Aim of the exercise
In the records below, find the line containing "the gas-phase dissociative ionization e⁻ + SiF(OSiH3)" and the line containing "of 1.90 eV."; please repeat exactly the lines from one to the other, both included, and nothing more.

--- Data for processing Enclosed Below ---

Within B2GP-PLYP-D3(BJ)//ωB97X-D3(BJ), the loss of Cl⁻ from AsOCl3 on gas-phase electron attachment to leave neutral AsOCl2 (remark: not checked against measurements) is found to have a thermochemical threshold energy at 0 K of -0.56 eV.
Within PBE0-D3(BJ)//ωB97X-D3(BJ), GaClBr⁺ formation from gas-phase GaCl2Br (e⁻ + GaCl2Br → GaClBr⁺ + Cl + 2e⁻) (remark: not checked against measurements) is found to have a thermochemical threshold energy at 0 K of 12.02 eV.
Within B2GP-PLYP-D3(BJ)//ωB97X-D3(BJ), the gas-phase dissociative electron attachment e⁻ + i-C4H10 → iPr⁻ + CH3 (parent molecule: isobutane) (remark: not checked against measurements) is found to have a thermochemical threshold energy at 0 K of 3.93 eV.
the gas-phase dissociative electron attachment e⁻ + SiHFBr → SiHBr + F⁻ was studied in CCSD(T)//ωB97X-D3(BJ) (remark: not checked against measurements), where its thermochemical threshold energy at 0 K equals 1.71 eV.
Within CCSD(T)//ωB97X-D3(BJ), the gas-phase ion-pair formation e⁻ + CClBr2I → CClBr2⁺ + I⁻ + e⁻ (remark: not checked against measurements) is found to have a thermochemical threshold energy at 0 K of 6.60 eV.
Within PBE0-D3(BJ)//ωB97X-D3(BJ), the gas-phase ion-pair formation e⁻ + SeHPh → SeH⁻ + Ph⁺ + e⁻ (remark: not checked against measurements) is found to have a thermochemical threshold energy at 0 K of 9.31 eV.
Within PBE0-D3(BJ)//ωB97X-D3(BJ), the gas-phase dissociative ionization e⁻ + HfCp(NMe2)3 → HfCp(NMe2)2 + NMe2⁺ + 2 e⁻ (remark: not checked against measurements; a ground state's spin is unsure; the ion is taken intact, though it has a lower isomer) is found to have a thermochemical threshold energy at 0 K of 12.42 eV.
the loss of O⁻ from SeO2 on gas-phase electron attachment to leave neutral SeO was studied in r²SCAN-D4//ωB97X-D3(BJ) (remark: not checked against measurements), where its thermochemical threshold energy at 0 K equals 2.61 eV.
the gas-phase dissociative ionization e⁻ + Nb(NtBu)(NEt2)2 → Nb(NtBu)(NEt2) + NEt2⁺ (rearranged) + 2 e⁻ was studied in ωB97M-V//ωB97X-D3(BJ) (remark: not checked against measurements; a ground state's spin is unsure), where its thermochemical threshold energy at 0 K equals 9.04 eV.
Within CCSD(T)//ωB97X-D3(BJ), the electron-induced loss of a singly charged chlorine cation from gas-phase SiH2Cl leaving neutral SiH2 and 2 free electrons (remark: not checked against measurements) is found to have a thermochemical threshold energy at 0 K of 16.53 eV.
the loss of I⁻ from VI4 on gas-phase electron attachment to leave neutral VI3 was studied in CCSD(T)//ωB97X-D3(BJ) (remark: not checked against measurements; some of this molecule's thresholds have a large triples correction), where its thermochemical threshold energy at 0 K equals -0.93 eV.
Within r²SCAN-D4//ωB97X-D3(BJ), the gas-phase dissociative ionization e⁻ + ZnMe(CH2Ph) → Zn(CH2Ph) + CH3⁺ + 2 e⁻ (remark: not checked against measurements) is found to have a thermochemical threshold energy at 0 K of 12.96 eV.
Within PBE0-D3(BJ)//ωB97X-D3(BJ), the gas-phase dissociative electron attachment e⁻ + GaF3(OMe2) → GaF3⁻ + Me2O (remark: not checked against measurements) is found to have a thermochemical threshold energy at 0 K of -0.65 eV.
Within B2GP-PLYP-D3(BJ)//ωB97X-D3(BJ), the gas-phase dissociative ionization e⁻ + FeI2(CO)2 → FeI2(CO)⁺ (rearranged) + CO + 2 e⁻ (remark: not checked against measurements; a ground state's spin is unsure) is found to have a thermochemical threshold energy at 0 K of 9.51 eV.
Within B2GP-PLYP-D3(BJ)//ωB97X-D3(BJ), the gas-phase dissociative ionization e⁻ + Ir(acac)(C2H4) → Ir(C2H4)⁺ + acac + 2 e⁻ (acac: acetylacetonato) (remark: not checked against measurements) is found to have a thermochemical threshold energy at 0 K of 11.44 eV.
Within B2GP-PLYP-D3(BJ)//ωB97X-D3(BJ), the gas-phase dissociative electron attachment e⁻ + BHBr → BH + Br⁻ (remark: not checked against measurements) is found to have a thermochemical threshold energy at 0 K of 0.48 eV.
the gas-phase dissociative ionization e⁻ + SiF(OSiH3) → Si(OSiH3)⁺ + F + 2 e⁻ was studied in r²SCAN-D4//ωB97X-D3(BJ) (remark: not checked against measurements), where its thermochemical threshold energy at 0 K equals 12.87 eV.
Within r²SCAN-D4//ωB97X-D3(BJ), the gas-phase dissociative electron attachment e⁻ + MoMeF → MoMe + F⁻ (remark: not checked against measurements) is found to have a thermochemical threshold energy at 0 K of 1.90 eV.
the gas-phase ion-pair formation e⁻ + SiCl(OMe) → Si(OMe)⁺ + Cl⁻ + e⁻ was studied in PBE0-D3(BJ)//ωB97X-D3(BJ) (remark: not checked against measurements), where its thermochemical threshold energy at 0 K equals 7.43 eV.
Within PBE0-D3(BJ)//ωB97X-D3(BJ), the gas-phase dissociative electron attachment e⁻ + GeCp(OH) → Ge(OH) + Cp⁻ (remark: not checked against measurements) is found to have a thermochemical threshold energy at 0 K of 1.09 eV.
Within PBE0-D3(BJ)//ωB97X-D3(BJ), the gas-phase dissociative electron attachment e⁻ + Co(MeCp)(CO)2 → Co(CO)2 + MeCp⁻ (remark: not checked against measurements) is found to have a thermochemical threshold energy at 0 K of 1.80 eV.
the gas-phase ion-pair formation e⁻ + CrO2Cl2 → CrOCl2⁺ + O⁻ + e⁻ was studied in CCSD(T)//ωB97X-D3(BJ) (remark: not checked against measurements; some of this molecule's thresholds have a large triples correction; spin-contaminated), where its thermochemical threshold energy at 0 K equals 13.46 eV.
Within ωB97M-V//ωB97X-D3(BJ), dissociative ionization of gaseous GeF2(OH) by electron impact to give GeF2 + OH⁺ + 2 e⁻ (remark: not checked against measurements) is found to have a thermochemical threshold energy at 0 K of 14.81 eV.
the gas-phase dissociative ionization e⁻ + EtPO3H2 → CH3CH2PO2OH⁺ (rearranged) + H + 2 e⁻ (parent molecule: ethylphosphonic acid) was studied in CCSD(T)//ωB97X-D3(BJ) (remark: not checked against measurements), where its thermochemical threshold energy at 0 K equals 12.26 eV.
Within PBE0-D3(BJ)//ωB97X-D3(BJ), the gas-phase dissociative ionization e⁻ + Si(NEt2)(OMe)3 → Si(NEt2)(OMe)2⁺ + OCH3 + 2 e⁻ (remark: not checked against measurements) is found to have a thermochemical threshold energy at 0 K of 10.53 eV.
the gas-phase dissociative ionization e⁻ + GaMe2(SMe) → GaMe2 + SMe⁺ + 2 e⁻ was studied in ωB97M-V//ωB97X-D3(BJ) (remark: not checked against measurements), where its thermochemical threshold energy at 0 K equals 12.76 eV.
Within CCSD(T)//ωB97X-D3(BJ), the gas-phase dissociative ionization e⁻ + CH2=CMeCOOMe → CH3C(CH2)CO2 + CH3⁺ + 2 e⁻ (parent molecule: methyl methacrylate) is found to have a thermochemical threshold energy at 0 K of 13.53 eV.
the gas-phase electron-impact dissociative ionization Pt(CO) + e⁻ → Pt⁺ + CO + 2e⁻ was studied in ωB97M-V//ωB97X-D3(BJ) (remark: not checked against measurements; unsure, as CCSD(T) disagrees; includes a large, rough spin-orbit shift), where its thermochemical threshold energy at 0 K equals 11.19 eV.
Within r²SCAN-D4//ωB97X-D3(BJ), GaF2⁺ formation from gas-phase GaHF2 (e⁻ + GaHF2 → GaF2⁺ + H + 2e⁻) (remark: not checked against measurements) is found to have a thermochemical threshold energy at 0 K of 12.66 eV.
the gas-phase dissociative electron attachment e⁻ + Co(acac)3 → Co(acac)2⁻ + acac (acac: acetylacetonato) was studied in PBE0-D3(BJ)//ωB97X-D3(BJ) (remark: not checked against measurements; a ground state's spin is unsure), where its thermochemical threshold energy at 0 K equals 1.46 eV.
Within PBE0-D3(BJ)//ωB97X-D3(BJ), dissociative electron capture by Bi(SH)3 in the gas phase giving Bi(SH)2 + SH⁻ (remark: not checked against measurements) is found to have a thermochemical threshold energy at 0 K of 0.14 eV.
the gas-phase dissociative electron attachment e⁻ + Co(EtCp)H → CoH + EtCp⁻ was studied in PBE0-D3(BJ)//ωB97X-D3(BJ) (remark: not checked against measurements), where its thermochemical threshold energy at 0 K equals 1.58 eV.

--- End of Enclosed Data for processing ---

Written response
the gas-phase dissociative ionization e⁻ + SiF(OSiH3) → Si(OSiH3)⁺ + F + 2 e⁻ was studied in r²SCAN-D4//ωB97X-D3(BJ) (remark: not checked against measurements), where its thermochemical threshold energy at 0 K equals 12.87 eV.
Within r²SCAN-D4//ωB97X-D3(BJ), the gas-phase dissociative electron attachment e⁻ + MoMeF → MoMe + F⁻ (remark: not checked against measurements) is found to have a thermochemical threshold energy at 0 K of 1.90 eV.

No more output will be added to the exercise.